▶ **About this exercise**
Every line of the listing that holds the word "bulk" should be returned.

===== Provided entries =====

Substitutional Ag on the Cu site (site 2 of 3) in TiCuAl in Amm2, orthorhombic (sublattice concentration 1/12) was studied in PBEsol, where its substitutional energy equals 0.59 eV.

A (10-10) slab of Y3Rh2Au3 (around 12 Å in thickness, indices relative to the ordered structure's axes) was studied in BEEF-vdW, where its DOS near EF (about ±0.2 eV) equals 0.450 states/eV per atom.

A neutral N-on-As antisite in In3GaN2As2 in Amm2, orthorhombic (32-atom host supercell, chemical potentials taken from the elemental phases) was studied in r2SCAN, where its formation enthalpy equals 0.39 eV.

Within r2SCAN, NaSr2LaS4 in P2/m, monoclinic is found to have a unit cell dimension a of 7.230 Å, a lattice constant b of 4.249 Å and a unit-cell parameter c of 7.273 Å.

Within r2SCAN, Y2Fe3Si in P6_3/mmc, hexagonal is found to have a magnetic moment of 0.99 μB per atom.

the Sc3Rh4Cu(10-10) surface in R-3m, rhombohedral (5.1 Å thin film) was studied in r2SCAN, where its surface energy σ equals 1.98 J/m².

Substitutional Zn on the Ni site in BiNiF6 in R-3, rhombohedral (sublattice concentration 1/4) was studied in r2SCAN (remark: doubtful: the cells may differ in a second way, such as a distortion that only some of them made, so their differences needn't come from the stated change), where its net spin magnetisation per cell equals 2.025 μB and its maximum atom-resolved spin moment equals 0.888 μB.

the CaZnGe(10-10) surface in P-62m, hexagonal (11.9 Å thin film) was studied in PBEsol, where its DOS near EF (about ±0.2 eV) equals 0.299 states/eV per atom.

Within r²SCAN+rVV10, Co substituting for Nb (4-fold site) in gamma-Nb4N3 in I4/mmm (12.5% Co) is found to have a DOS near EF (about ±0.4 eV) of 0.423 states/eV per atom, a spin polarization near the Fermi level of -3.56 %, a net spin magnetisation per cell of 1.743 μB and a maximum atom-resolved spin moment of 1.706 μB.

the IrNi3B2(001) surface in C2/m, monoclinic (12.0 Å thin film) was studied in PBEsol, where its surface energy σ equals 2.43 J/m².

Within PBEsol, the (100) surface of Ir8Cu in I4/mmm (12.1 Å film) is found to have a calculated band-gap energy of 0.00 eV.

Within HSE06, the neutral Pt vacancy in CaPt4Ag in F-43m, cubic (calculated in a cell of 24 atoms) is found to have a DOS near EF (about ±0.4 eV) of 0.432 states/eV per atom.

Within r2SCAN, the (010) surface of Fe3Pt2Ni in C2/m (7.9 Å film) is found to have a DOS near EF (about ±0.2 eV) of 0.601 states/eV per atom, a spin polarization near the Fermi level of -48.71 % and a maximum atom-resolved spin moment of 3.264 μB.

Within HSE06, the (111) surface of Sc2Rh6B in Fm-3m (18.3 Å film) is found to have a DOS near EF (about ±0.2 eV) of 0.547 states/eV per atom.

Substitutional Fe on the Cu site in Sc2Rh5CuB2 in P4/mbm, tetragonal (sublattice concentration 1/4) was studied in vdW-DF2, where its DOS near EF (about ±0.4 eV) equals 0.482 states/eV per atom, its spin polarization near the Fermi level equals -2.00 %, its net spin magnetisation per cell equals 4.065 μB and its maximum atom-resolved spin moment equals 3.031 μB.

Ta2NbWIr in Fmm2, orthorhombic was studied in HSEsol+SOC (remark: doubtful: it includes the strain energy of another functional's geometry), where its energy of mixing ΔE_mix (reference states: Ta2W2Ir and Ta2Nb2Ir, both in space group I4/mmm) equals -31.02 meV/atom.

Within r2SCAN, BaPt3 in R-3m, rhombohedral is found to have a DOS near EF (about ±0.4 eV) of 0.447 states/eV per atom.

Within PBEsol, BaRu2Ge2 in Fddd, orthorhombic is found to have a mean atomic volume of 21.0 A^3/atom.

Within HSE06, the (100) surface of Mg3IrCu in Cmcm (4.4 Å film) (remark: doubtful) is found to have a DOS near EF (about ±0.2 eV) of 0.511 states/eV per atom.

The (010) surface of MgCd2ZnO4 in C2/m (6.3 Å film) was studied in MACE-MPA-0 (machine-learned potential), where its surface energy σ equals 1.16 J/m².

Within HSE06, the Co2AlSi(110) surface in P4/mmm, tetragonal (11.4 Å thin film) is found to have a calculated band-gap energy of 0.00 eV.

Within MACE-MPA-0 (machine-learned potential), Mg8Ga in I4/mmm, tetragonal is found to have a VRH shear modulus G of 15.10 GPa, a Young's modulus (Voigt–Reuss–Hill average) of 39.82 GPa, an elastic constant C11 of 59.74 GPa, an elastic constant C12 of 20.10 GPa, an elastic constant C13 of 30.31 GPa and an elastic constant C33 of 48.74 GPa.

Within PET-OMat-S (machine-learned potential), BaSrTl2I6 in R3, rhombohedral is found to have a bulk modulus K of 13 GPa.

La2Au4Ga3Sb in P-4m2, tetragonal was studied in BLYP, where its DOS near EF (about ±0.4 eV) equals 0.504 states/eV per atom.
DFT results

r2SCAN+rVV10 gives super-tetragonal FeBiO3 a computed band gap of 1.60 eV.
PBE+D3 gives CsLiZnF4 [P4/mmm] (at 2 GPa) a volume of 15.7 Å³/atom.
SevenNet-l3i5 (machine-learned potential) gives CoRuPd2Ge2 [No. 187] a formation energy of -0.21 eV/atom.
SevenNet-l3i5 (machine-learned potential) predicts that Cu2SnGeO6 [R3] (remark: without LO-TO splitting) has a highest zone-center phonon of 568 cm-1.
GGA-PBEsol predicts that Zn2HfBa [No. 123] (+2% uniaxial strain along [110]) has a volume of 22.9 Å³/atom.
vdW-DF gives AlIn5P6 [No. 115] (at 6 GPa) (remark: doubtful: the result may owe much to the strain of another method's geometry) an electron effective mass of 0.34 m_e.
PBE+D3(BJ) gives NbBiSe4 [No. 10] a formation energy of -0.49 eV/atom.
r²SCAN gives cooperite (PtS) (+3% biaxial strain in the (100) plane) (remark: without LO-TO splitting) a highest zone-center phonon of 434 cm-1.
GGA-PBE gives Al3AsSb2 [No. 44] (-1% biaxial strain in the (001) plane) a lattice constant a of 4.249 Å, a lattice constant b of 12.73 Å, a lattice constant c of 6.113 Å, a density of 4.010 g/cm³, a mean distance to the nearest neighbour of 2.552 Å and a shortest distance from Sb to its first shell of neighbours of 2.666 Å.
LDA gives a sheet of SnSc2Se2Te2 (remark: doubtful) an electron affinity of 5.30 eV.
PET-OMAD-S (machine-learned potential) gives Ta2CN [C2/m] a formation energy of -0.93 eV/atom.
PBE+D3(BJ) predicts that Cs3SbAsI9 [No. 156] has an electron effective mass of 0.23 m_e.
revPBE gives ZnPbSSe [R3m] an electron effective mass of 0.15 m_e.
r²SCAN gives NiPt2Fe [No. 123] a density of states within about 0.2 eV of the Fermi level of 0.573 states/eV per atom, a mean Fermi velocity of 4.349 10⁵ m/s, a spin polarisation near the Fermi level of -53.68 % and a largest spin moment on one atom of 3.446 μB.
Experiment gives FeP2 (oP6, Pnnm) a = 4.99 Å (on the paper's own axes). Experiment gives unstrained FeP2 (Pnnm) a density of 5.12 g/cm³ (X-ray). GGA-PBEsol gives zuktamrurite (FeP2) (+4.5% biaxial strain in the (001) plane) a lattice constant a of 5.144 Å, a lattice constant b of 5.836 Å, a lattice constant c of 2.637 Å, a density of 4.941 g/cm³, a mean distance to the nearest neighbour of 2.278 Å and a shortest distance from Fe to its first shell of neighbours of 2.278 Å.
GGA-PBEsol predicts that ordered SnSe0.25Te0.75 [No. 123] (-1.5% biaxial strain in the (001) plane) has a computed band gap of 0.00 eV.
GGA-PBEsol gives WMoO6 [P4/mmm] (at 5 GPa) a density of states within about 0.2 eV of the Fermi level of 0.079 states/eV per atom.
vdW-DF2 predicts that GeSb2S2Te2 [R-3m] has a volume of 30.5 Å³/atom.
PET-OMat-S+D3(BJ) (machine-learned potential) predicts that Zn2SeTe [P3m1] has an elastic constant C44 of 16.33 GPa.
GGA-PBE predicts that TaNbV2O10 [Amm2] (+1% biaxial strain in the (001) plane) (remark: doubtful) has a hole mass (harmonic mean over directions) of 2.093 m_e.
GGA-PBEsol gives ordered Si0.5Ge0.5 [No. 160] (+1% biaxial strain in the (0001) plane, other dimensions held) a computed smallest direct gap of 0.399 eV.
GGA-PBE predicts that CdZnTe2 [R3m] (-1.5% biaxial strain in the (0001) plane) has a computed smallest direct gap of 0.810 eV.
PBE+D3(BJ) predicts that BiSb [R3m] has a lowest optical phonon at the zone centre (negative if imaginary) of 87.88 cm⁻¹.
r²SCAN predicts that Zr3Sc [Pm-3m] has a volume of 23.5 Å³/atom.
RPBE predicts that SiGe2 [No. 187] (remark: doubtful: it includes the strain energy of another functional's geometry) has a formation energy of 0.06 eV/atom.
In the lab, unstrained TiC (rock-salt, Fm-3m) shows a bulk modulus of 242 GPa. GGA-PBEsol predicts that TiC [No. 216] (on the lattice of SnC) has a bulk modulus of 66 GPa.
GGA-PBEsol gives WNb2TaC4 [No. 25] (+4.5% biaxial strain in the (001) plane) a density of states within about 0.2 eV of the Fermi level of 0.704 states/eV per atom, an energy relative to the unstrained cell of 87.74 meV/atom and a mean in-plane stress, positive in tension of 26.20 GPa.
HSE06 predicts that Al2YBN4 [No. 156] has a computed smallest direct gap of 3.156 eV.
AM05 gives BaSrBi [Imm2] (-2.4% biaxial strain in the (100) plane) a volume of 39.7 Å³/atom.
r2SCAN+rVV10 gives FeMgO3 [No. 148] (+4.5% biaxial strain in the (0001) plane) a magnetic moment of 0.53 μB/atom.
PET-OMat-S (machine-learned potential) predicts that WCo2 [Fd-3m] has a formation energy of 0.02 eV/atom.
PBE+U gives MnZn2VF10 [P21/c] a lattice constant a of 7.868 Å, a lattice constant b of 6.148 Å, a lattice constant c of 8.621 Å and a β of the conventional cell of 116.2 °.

=====

▶ **Solution for this task**
Within PET-OMat-S (machine-learned potential), BaSrTl2I6 in R3, rhombohedral is found to have a bulk modulus K of 13 GPa.
In the lab, unstrained TiC (rock-salt, Fm-3m) shows a bulk modulus of 242 GPa. GGA-PBEsol predicts that TiC [No. 216] (on the lattice of SnC) has a bulk modulus of 66 GPa.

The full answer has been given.